### DIRECTIONS FOR THIS TASK
Every entry needs to appear again exactly as written below.

* * * * * * * * *

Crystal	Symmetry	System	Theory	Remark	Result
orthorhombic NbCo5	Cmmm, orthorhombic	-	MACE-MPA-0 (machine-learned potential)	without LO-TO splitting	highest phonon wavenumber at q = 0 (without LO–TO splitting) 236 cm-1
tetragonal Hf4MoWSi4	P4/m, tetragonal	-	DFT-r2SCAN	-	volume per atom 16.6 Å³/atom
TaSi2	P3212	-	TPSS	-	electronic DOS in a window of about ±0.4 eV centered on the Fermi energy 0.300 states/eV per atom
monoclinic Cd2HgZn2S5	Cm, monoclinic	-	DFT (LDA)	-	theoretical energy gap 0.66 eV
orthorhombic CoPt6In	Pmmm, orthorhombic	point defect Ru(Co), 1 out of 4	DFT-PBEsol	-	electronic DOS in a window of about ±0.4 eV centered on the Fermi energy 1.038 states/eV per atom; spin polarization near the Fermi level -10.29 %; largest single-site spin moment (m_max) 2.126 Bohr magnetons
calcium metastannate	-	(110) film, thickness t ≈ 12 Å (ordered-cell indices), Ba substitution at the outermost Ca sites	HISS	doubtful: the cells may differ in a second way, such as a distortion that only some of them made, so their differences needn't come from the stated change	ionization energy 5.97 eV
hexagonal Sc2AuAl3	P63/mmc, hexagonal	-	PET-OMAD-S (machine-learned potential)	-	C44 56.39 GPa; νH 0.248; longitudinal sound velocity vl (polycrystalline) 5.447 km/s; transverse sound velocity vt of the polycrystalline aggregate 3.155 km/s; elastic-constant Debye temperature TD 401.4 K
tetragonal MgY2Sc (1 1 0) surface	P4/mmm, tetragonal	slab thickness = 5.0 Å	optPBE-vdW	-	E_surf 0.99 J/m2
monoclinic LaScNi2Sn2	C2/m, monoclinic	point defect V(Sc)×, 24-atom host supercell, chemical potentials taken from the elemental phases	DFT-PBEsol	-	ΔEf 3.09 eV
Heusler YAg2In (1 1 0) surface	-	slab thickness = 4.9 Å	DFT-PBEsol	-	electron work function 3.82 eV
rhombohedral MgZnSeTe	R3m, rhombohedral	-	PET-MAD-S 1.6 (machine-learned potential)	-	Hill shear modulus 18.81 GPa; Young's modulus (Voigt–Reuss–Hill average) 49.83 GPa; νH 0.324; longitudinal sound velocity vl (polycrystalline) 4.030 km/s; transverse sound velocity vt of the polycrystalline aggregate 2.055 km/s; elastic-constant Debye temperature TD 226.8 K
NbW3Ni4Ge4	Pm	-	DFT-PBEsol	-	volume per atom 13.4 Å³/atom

* * * * * * * * *

### RESPONSE
Crystal	Symmetry	System	Theory	Remark	Result
orthorhombic NbCo5	Cmmm, orthorhombic	-	MACE-MPA-0 (machine-learned potential)	without LO-TO splitting	highest phonon wavenumber at q = 0 (without LO–TO splitting) 236 cm-1
tetragonal Hf4MoWSi4	P4/m, tetragonal	-	DFT-r2SCAN	-	volume per atom 16.6 Å³/atom
TaSi2	P3212	-	TPSS	-	electronic DOS in a window of about ±0.4 eV centered on the Fermi energy 0.300 states/eV per atom
monoclinic Cd2HgZn2S5	Cm, monoclinic	-	DFT (LDA)	-	theoretical energy gap 0.66 eV
orthorhombic CoPt6In	Pmmm, orthorhombic	point defect Ru(Co), 1 out of 4	DFT-PBEsol	-	electronic DOS in a window of about ±0.4 eV centered on the Fermi energy 1.038 states/eV per atom; spin polarization near the Fermi level -10.29 %; largest single-site spin moment (m_max) 2.126 Bohr magnetons
calcium metastannate	-	(110) film, thickness t ≈ 12 Å (ordered-cell indices), Ba substitution at the outermost Ca sites	HISS	doubtful: the cells may differ in a second way, such as a distortion that only some of them made, so their differences needn't come from the stated change	ionization energy 5.97 eV
hexagonal Sc2AuAl3	P63/mmc, hexagonal	-	PET-OMAD-S (machine-learned potential)	-	C44 56.39 GPa; νH 0.248; longitudinal sound velocity vl (polycrystalline) 5.447 km/s; transverse sound velocity vt of the polycrystalline aggregate 3.155 km/s; elastic-constant Debye temperature TD 401.4 K
tetragonal MgY2Sc (1 1 0) surface	P4/mmm, tetragonal	slab thickness = 5.0 Å	optPBE-vdW	-	E_surf 0.99 J/m2
monoclinic LaScNi2Sn2	C2/m, monoclinic	point defect V(Sc)×, 24-atom host supercell, chemical potentials taken from the elemental phases	DFT-PBEsol	-	ΔEf 3.09 eV
Heusler YAg2In (1 1 0) surface	-	slab thickness = 4.9 Å	DFT-PBEsol	-	electron work function 3.82 eV
rhombohedral MgZnSeTe	R3m, rhombohedral	-	PET-MAD-S 1.6 (machine-learned potential)	-	Hill shear modulus 18.81 GPa; Young's modulus (Voigt–Reuss–Hill average) 49.83 GPa; νH 0.324; longitudinal sound velocity vl (polycrystalline) 4.030 km/s; transverse sound velocity vt of the polycrystalline aggregate 2.055 km/s; elastic-constant Debye temperature TD 226.8 K
NbW3Ni4Ge4	Pm	-	DFT-PBEsol	-	volume per atom 13.4 Å³/atom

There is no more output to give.